Work item: Among the entries below, find the line with "Q: What does r2SCAN give for CdTiN2", then quote it and each following line up to and including the line with "A: The mean distance to the nearest neighbour is 1.916", and nothing else.

Given information:

+-------+

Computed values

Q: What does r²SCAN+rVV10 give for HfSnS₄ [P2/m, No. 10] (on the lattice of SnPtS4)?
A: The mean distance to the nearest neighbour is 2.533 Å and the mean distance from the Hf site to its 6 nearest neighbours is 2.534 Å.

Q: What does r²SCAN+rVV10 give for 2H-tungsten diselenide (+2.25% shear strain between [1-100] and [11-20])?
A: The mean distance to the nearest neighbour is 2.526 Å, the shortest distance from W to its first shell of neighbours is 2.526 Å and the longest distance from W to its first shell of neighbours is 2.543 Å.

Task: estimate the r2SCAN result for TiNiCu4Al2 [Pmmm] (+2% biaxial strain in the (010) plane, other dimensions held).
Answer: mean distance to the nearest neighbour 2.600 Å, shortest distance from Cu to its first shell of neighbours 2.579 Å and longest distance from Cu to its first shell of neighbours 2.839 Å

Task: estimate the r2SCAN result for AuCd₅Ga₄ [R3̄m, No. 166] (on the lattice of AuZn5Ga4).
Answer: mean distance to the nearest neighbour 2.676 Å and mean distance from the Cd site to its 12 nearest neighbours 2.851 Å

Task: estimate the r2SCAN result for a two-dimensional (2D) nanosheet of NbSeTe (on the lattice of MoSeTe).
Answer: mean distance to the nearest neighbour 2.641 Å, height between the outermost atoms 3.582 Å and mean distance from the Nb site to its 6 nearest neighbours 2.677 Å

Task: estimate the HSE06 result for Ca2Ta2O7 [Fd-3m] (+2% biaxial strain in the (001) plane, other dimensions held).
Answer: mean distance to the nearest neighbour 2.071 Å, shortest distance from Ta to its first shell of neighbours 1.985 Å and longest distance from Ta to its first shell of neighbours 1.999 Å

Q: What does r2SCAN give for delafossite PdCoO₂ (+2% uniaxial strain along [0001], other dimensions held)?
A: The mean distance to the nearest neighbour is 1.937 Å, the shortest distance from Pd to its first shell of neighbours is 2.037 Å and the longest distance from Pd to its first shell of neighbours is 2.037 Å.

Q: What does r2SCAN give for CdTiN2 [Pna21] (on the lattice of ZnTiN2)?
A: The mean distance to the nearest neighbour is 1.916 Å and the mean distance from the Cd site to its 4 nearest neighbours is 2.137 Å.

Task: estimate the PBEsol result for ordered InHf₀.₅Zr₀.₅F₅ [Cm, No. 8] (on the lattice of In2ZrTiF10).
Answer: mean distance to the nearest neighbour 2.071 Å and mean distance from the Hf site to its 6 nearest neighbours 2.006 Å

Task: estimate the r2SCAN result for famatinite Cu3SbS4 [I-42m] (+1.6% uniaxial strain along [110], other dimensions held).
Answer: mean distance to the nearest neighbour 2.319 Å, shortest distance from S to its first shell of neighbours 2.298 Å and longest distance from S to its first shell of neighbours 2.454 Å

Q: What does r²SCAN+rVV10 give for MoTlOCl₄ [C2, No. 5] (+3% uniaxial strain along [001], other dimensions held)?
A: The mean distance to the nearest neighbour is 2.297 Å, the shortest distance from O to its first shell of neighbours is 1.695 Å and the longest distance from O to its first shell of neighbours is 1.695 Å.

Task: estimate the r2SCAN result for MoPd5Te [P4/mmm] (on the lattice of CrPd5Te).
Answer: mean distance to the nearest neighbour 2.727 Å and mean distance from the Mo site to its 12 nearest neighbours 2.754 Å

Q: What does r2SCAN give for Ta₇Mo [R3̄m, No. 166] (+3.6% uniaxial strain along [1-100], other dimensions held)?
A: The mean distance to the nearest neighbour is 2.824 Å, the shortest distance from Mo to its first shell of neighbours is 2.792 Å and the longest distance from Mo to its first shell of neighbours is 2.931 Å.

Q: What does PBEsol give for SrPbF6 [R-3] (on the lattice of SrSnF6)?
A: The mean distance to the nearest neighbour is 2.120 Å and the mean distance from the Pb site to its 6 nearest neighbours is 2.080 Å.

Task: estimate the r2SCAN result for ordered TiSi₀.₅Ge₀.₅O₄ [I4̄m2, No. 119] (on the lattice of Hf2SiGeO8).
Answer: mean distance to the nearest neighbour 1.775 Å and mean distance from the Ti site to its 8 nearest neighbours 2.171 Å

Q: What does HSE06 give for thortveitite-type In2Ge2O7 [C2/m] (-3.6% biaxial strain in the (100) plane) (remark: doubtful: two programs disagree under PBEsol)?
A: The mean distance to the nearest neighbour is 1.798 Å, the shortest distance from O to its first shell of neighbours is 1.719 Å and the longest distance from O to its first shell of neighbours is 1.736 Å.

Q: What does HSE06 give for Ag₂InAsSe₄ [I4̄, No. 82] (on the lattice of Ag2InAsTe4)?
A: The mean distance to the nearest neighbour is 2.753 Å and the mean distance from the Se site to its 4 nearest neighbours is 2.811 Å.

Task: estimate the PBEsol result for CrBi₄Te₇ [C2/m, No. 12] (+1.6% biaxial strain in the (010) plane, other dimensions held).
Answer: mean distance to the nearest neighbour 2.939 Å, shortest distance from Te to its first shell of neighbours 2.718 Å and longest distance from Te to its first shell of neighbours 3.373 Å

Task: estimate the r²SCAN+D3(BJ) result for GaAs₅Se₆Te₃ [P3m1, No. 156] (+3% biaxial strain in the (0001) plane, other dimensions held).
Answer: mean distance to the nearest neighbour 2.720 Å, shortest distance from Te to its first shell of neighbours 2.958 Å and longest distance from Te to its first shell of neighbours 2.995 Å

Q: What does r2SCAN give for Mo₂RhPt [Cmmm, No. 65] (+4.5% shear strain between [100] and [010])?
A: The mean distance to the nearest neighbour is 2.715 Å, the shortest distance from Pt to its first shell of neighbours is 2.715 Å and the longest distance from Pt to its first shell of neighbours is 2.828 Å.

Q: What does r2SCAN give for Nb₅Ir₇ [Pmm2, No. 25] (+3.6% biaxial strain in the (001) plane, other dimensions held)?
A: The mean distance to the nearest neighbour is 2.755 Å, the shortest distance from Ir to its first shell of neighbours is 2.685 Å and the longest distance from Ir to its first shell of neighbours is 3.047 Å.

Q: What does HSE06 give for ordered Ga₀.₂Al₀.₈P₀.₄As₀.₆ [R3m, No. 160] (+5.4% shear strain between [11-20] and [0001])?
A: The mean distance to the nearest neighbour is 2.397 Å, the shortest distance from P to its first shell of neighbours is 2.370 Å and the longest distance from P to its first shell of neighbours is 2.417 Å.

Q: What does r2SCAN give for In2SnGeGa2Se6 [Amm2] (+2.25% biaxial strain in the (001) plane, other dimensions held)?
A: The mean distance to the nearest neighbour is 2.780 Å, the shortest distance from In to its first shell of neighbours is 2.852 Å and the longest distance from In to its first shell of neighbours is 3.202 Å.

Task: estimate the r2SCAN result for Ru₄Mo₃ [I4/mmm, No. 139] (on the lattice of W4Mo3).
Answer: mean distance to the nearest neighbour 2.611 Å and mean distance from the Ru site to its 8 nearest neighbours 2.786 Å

+-------+

Response box:
Q: What does r2SCAN give for CdTiN2 [Pna21] (on the lattice of ZnTiN2)?
A: The mean distance to the nearest neighbour is 1.916 Å and the mean distance from the Cd site to its 4 nearest neighbours is 2.137 Å.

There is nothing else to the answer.